▶ _TASK_: Would you please copy every line below that includes the string "amorphous"?

▶ _INFORMATION SHOWN_:
Relaxed structures from a DFT study of these cases:
- W on In's site with added H near the interface of amorphous HfO2 on amorphous In3GaZn2O8
- W on In's site near the interface of amorphous HfO2 on amorphous In3GaZn2O8

They can include metastable forms and reference structures, such as a clean host or a free molecule. Learned potentials proposed many of the starting structures, and made any amorphous part.

A periodic cell (Ga10HHf40In29O160WZn20, charge +2), relaxed in r2SCAN:
261
Lattice="11 0 0 0 11 0 0 0 26.6804" pbc="T T T"
O 4.336 5.731 0.339
In 1.72 9.251 0.266
O 5.054 0.017 0.523
Ga 0.844 4.083 0.743
O 3.466 8.253 0.733
In 9.631 1.839 0.943
O 10.518 5.395 0.919
Zn 5.023 1.887 1.06
O 0.398 7.79 1.137
O 6.99 5.304 1.422
Zn 6.903 7.394 1.416
O 7.419 9.633 1.466
O 8.853 7.333 1.593
In 9.605 9.387 1.789
O 0.555 2.624 1.909
In 4.85 9.5 1.949
O 0.688 10.219 1.907
In 1.858 0.964 1.984
O 1.93 5.03 2.025
In 3.648 6.499 2.117
Zn 7.204 0.44 2.161
In 8.868 5.264 2.324
O 3.537 2.183 2.391
Zn 5.887 4.119 2.415
Ga 0.722 6.451 2.405
O 9.218 0.41 2.461
O 6.378 2.273 2.498
O 9.112 3.204 2.773
O 5.385 7.606 2.763
O 3.124 10.421 2.933
Zn 3.006 3.791 3.331
O 2.105 7.329 3.308
O 4.582 5.009 3.473
O 5.798 10.719 3.496
O 10.513 5.887 3.676
In 1.532 9.248 3.683
Zn 4.276 0.89 3.756
Zn 7.7 2.411 3.939
O 10.253 9.095 3.896
In 10.96 3.452 3.957
O 0.674 1.331 4.214
O 7.896 5.641 4.233
In 9.954 0.155 4.475
In 5.783 6.559 4.633
In 9.241 7.379 4.673
O 8.016 0.695 4.938
O 1.848 3.858 4.881
O 7.277 8.076 4.948
In 6.648 9.956 5.258
O 3.519 1.447 5.399
O 7.044 3.094 5.665
O 9.804 3.71 5.666
O 3.854 6.892 5.659
O 1.851 9.272 5.741
Ga 8.087 4.642 5.824
In 1.545 1.404 6.139
In 2.615 5.268 6.221
O 6.283 5.444 6.328
O 4.731 9.765 6.281
Ga 3.381 8.478 6.433
O 10.705 0.134 6.482
O 9.93 7.966 6.555
Ga 4.259 0.489 6.779
In 7.618 1.459 6.928
Zn 5.453 3.638 6.924
Zn 0.307 9.264 6.918
O 7.399 10.396 7.172
O 5.542 1.635 7.403
O 8.772 5.382 7.453
O 1.024 5.561 7.497
O 3.771 4.302 7.62
In 10.536 4.038 7.684
O 2.739 0.445 7.809
O 0.838 2.341 7.919
Ga 9.211 7.102 7.96
O 9.037 2.381 8.091
Zn 6.542 6.028 8.094
O 2.974 8.113 8.228
In 10.33 0.661 8.501
O 7.575 7.574 8.761
O 0.5 9.8 8.842
O 6.278 4.172 8.905
Zn 1.535 6.8 8.881
In 7.014 9.681 9.034
H 4.51 7.218 9.204
Zn 2.152 2.002 9.312
O 10.515 7.114 9.322
In 2.695 9.924 9.296
Zn 5.379 1.359 9.376
O 5.178 6.574 9.522
O 9.015 10.121 9.617
O 4.957 10.401 9.627
O 7.236 1.249 9.726
In 4.264 4.568 9.667
In 7.966 3.373 9.775
O 9.979 4.312 9.817
O 3.965 2.502 9.894
Ga 10.373 8.9 10.191
O 10.412 1.259 10.475
O 2.644 5.981 10.512
O 1.556 8.235 10.616
O 2.358 0.413 10.709
Ga 9.734 5.956 10.796
In 6.819 7.075 11.005
O 6.731 9.133 11.149
In 8.529 0.594 11.225
O 1.606 2.938 11.16
O 7.898 5.317 11.181
O 9.083 7.688 11.235
In 10.556 3.058 11.606
Ga 5.316 10.232 11.568
Zn 0.741 0.399 11.719
W 2.841 7.647 11.738
O 3.783 9.142 11.724
O 8.479 2.721 11.788
In 3.582 1.89 11.922
O 10.614 9.75 11.934
O 4.034 4.072 12.052
In 1.997 4.718 12.107
O 5.478 0.955 12.242
O 10.854 5.301 12.178
O 5.094 6.85 12.421
Zn 8.015 4.258 12.917
In 8.892 8.78 12.993
O 8.023 10.726 13.006
O 10.884 1.464 13.147
Ga 4.889 5.181 13.241
O 2.596 6.515 13.257
In 0.975 8.97 13.45
O 2.642 0.99 13.59
O 5.263 9.894 13.691
O 6.347 4.218 13.761
O 7.584 7.509 13.912
O 10.486 7.582 13.93
Zn 5.76 8.022 13.94
O 1.226 4 13.962
Hf 6.408 0.457 14.27
O 9.284 4.458 14.381
Hf 10.921 5.678 14.377
Zn 3.479 10.405 14.442
Hf 1.242 2.151 14.622
Zn 9.887 0.571 14.721
O 2.459 8.694 14.938
O 4.29 5.27 15.022
O 5.202 1.944 15.074
O 0.393 10.322 15.11
O 8.136 0.355 15.403
Zn 8.205 6.722 15.536
Hf 3.215 6.95 15.591
O 10.542 2.238 15.7
Hf 5.832 3.897 15.745
O 4.989 7.952 15.708
O 1.428 5.988 15.814
O 2.475 2.44 16.201
O 9.932 5.913 16.231
O 5.857 10.782 16.191
O 7.519 2.76 16.291
O 3.04 10.818 16.324
Hf 9.305 3.768 16.411
O 6.916 5.456 16.385
Hf 1.427 9.604 16.766
Hf 4.368 1.234 16.868
O 7.693 7.961 17.014
Hf 5.864 8.94 17.24
Hf 7.82 0.883 17.323
O 4.701 3.396 17.34
O 2.58 7.828 17.415
O 10.84 8.222 17.427
O 0.138 4.084 17.559
O 9.537 10.663 17.643
Hf 0.564 6.312 17.675
Hf 2.028 3.29 17.926
O 9.251 2.063 18.224
O 8.637 4.601 18.162
O 5.977 1.276 18.322
Hf 9.074 8.793 18.344
Hf 7.1 5.995 18.354
O 5.358 7.39 18.447
O 4.522 9.905 18.532
O 7.266 10.032 18.526
O 1.303 10.641 18.488
O 3.378 1.876 18.676
O 2.162 5.175 18.681
O 0.897 2.113 19.115
Hf 10.497 0.542 19.246
Hf 10.037 3.657 19.444
O 6.005 4.807 19.358
Hf 3.646 8.149 19.433
Hf 5.265 2.994 19.461
O 10.671 5.844 19.51
O 8.369 7.175 19.48
O 1.516 7.718 19.813
O 10.024 9.485 20.006
Hf 2.518 0.667 20.107
Hf 5.921 10.712 20.055
O 6.844 2.42 20.519
O 3.651 6.524 20.633
O 4.53 1.034 20.733
O 9.826 1.932 20.699
O 8.698 4.497 20.709
Hf 1.539 5.775 20.653
O 2.741 9.713 20.761
O 5.102 9.038 20.93
O 0.649 0.178 21.013
O 0.49 3.978 21.027
O 4.297 3.68 21.142
Hf 9.294 6.335 21.164
Hf 0.717 9.069 21.22
O 7.357 10.661 21.39
O 2.305 1.922 21.719
O 0.102 6.958 21.893
Hf 7.5 3.474 22.011
Hf 0.32 2.135 22.09
O 8.031 7.606 22.092
Hf 4.409 5.485 22.227
O 6.419 5.193 22.393
O 2.269 5.637 22.537
Hf 3.915 9.139 22.62
Hf 4.157 2.148 22.663
Hf 8.216 9.519 22.673
O 1.972 8.557 22.839
O 10.228 9.387 22.808
O 4.203 0.037 23.126
O 8.858 5.349 23.077
O 6.197 2.354 23.262
O 8.91 2.598 23.279
O 4.803 7.359 23.278
O 4.037 4.046 23.625
O 0.61 0.666 23.728
O 0.45 3.247 23.811
Hf 7.258 6.58 23.809
Hf 1.353 6.857 23.836
O 7.271 8.639 24.265
O 8.617 10.909 24.267
Hf 9.737 4.192 24.543
O 3.219 1.838 24.569
Hf 7.526 1.696 24.689
Hf 10.515 10.243 24.699
O 6.136 0.18 24.932
O 10.932 5.899 24.909
O 3.749 9.195 24.866
O 5.755 5.786 25.004
O 2.804 6.288 25.057
O 0.588 8.491 25.248
Hf 4.128 0.118 25.271
Hf 1.181 1.89 25.272
O 8.06 3.498 25.498
O 8.406 6.261 25.495
Hf 3.865 4.305 25.597
Hf 4.482 7.37 25.598
Hf 7.287 9.87 26.066
O 10.841 0.567 26.205
O 10.61 3.126 26.193
O 9.294 9.139 26.218
O 5.311 3.144 26.338
O 2.179 3.502 26.295
Zn 6.775 4.681 26.297
Hf 10.035 7.107 26.354
O 2.379 0.306 26.511
O 6.033 8.287 26.556
O 7.918 0.956 26.665

A periodic cell (Ga10HHf40In29O160WZn20, charge +2), relaxed in r2SCAN:
261
Lattice="11 0 0 0 11 0 0 0 26.6804" pbc="T T T"
O 4.339 5.744 0.329
In 1.72 9.256 0.257
O 5.067 0.026 0.498
Ga 0.829 4.094 0.742
O 3.466 8.261 0.716
In 9.623 1.846 0.938
O 10.498 5.398 0.896
Zn 5.016 1.896 1.063
O 0.411 7.779 1.123
O 6.987 5.323 1.401
Zn 6.896 7.401 1.413
O 7.407 9.644 1.456
O 8.85 7.343 1.568
In 9.588 9.396 1.777
O 0.563 2.622 1.9
In 4.843 9.512 1.929
O 0.668 10.222 1.874
In 1.853 0.963 1.964
O 1.93 5.056 1.985
Zn 7.195 0.455 2.139
In 3.641 6.516 2.11
In 8.865 5.263 2.303
O 9.212 0.413 2.443
O 3.54 2.169 2.394
O 6.404 2.302 2.436
Zn 5.892 4.14 2.408
Ga 0.717 6.452 2.408
O 9.121 3.205 2.736
O 5.377 7.622 2.752
O 3.107 10.419 2.897
Zn 2.998 3.801 3.275
O 2.095 7.338 3.308
O 4.576 5.015 3.454
O 5.771 10.752 3.454
In 1.502 9.258 3.645
O 10.493 5.886 3.66
Zn 4.218 0.868 3.791
Zn 7.708 2.407 3.883
O 10.228 9.079 3.877
In 10.954 3.399 3.952
O 0.657 1.285 4.226
O 7.87 5.613 4.208
In 9.925 0.126 4.472
In 5.756 6.559 4.631
In 9.218 7.362 4.647
O 1.825 3.889 4.789
O 7.99 0.701 4.876
O 7.263 8.058 4.93
In 6.625 9.946 5.185
O 3.495 1.391 5.457
O 6.992 3.069 5.606
O 9.751 3.633 5.639
O 3.816 6.875 5.622
O 1.827 9.36 5.694
Ga 8.064 4.603 5.782
In 1.518 1.207 6.162
In 2.556 5.261 6.155
O 4.712 9.714 6.19
O 6.262 5.418 6.313
Ga 3.33 8.468 6.374
O 10.643 0.042 6.5
O 9.933 7.867 6.551
Zn 5.381 3.554 6.708
Ga 4.237 0.39 6.825
In 7.606 1.436 6.866
Zn 0.294 9.18 6.886
O 7.484 10.357 7.066
O 5.537 1.57 7.381
O 0.947 5.471 7.436
O 3.753 4.195 7.466
O 8.739 5.272 7.463
In 10.524 3.91 7.656
O 2.698 0.316 7.847
O 0.808 2.213 7.929
Ga 9.28 6.957 7.948
O 8.998 2.32 8.091
Zn 6.655 5.895 8.084
O 2.746 8.078 8.096
In 10.272 0.597 8.513
Zn 1.519 6.677 8.835
O 7.602 7.436 8.779
O 6.269 4.178 8.92
In 7.09 9.541 8.865
O 0.392 9.663 8.861
O 5.031 10.239 9.079
Zn 5.396 1.26 9.345
Zn 2.136 1.853 9.316
In 2.464 9.75 9.323
O 10.528 7.023 9.37
In 4.257 4.411 9.486
O 8.97 10.072 9.626
O 7.213 1.253 9.753
In 7.958 3.323 9.795
O 10 4.207 9.813
H 4.811 9.661 9.828
O 3.974 2.37 9.879
O 5.021 6.606 10.011
O 2.696 5.692 10.211
Ga 10.26 8.825 10.179
O 10.384 1.108 10.52
O 2.381 0.277 10.73
Ga 9.773 5.848 10.805
O 1.966 8.047 10.765
In 6.996 7.065 11.021
O 6.776 9.162 10.994
O 1.621 2.833 11.133
In 8.441 0.527 11.248
O 7.961 5.234 11.201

▶ _SOLVED EXERCISE_:
- W on In's site with added H near the interface of amorphous HfO2 on amorphous In3GaZn2O8
- W on In's site near the interface of amorphous HfO2 on amorphous In3GaZn2O8
They can include metastable forms and reference structures, such as a clean host or a free molecule. Learned potentials proposed many of the starting structures, and made any amorphous part.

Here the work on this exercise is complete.